#### [Exercise prompt]
Filter out every line below that lacks "spin", and copy the rest.

#### [Dataset extract]
Simulation summary

| Crystal | Space group | Theory | Result |
|---|---|---|---|
| CoLaMnP<sub>2</sub> | #119 | r2SCAN meta-GGA | mean La Bader volume 21.4 Å3; mean Mn Bader volume 10.9 Å3; mean Co Bader volume 12.2 Å3; mean P Bader volume 20.2 Å3 |
| CsLiScBr5 | C2/c | r2SCAN+rVV10 | m<sub>h</sub>* along b 4.9 m0; m* of holes at 2° from the a-axis 5.0 m0; hole effective mass at 2° from the normal to the ab plane 13 m0 |
| K3CeY3Se8 | R-3m | r2SCAN with spin–orbit coupling | band gap E<sub>g</sub> including spin-orbit coupling (r2SCAN) 0.96 eV |
| Al<sub>3</sub>AuSc<sub>3</sub>Si<sub>2</sub> | #189 | r2SCAN meta-GGA | ħω_p 3.33 eV; root-mean-square Fermi velocity 3.63 ×10⁵ m/s; product of resistivity and mean free path 17.7 ×10⁻¹⁶ Ω m²; min. plasma freq. 2.15 eV; largest principal plasma frequency 3.79 eV; resistivity–mean free path product along the best axis 14.1 ×10⁻¹⁶ Ω m² |
| BiK<sub>4</sub>O<sub>8</sub>Sc<sub>3</sub> | #166 | r2SCAN with spin–orbit coupling | spin-orbit-induced spin splitting in the valence band 0.00 meV; valence-band spin-splitting constant 0.00 eV Å; conduction-band spin splitting 0.00 meV; spin-splitting coefficient α<sub>CB</sub> 0.00 eV Å |
| CoBe12 | I4/mmm | r2SCAN meta-GGA | Co 3d contribution to N(E<sub>F</sub>) in states per eV per Co atom 0.55 |
| GaPd<sub>2</sub>SbSr | #129 | r2SCAN meta-GGA | strontium electric field gradient (V<sub>zz</sub>) -0.74 ×10²¹ V/m²; quadrupole asymmetry parameter for strontium 0.00; unsigned quadrupole coupling constant (QCC) of Sr 5.48 MHz; highest-frequency Sr NQR line 0.913 MHz; gallium electric field gradient (V<sub>zz</sub>) 4.72 ×10²¹ V/m²; quadrupole asymmetry parameter for gallium 0.00 |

#### [Finished exercise]
| K3CeY3Se8 | R-3m | r2SCAN with spin–orbit coupling | band gap E<sub>g</sub> including spin-orbit coupling (r2SCAN) 0.96 eV |
| BiK<sub>4</sub>O<sub>8</sub>Sc<sub>3</sub> | #166 | r2SCAN with spin–orbit coupling | spin-orbit-induced spin splitting in the valence band 0.00 meV; valence-band spin-splitting constant 0.00 eV Å; conduction-band spin splitting 0.00 meV; spin-splitting coefficient α<sub>CB</sub> 0.00 eV Å |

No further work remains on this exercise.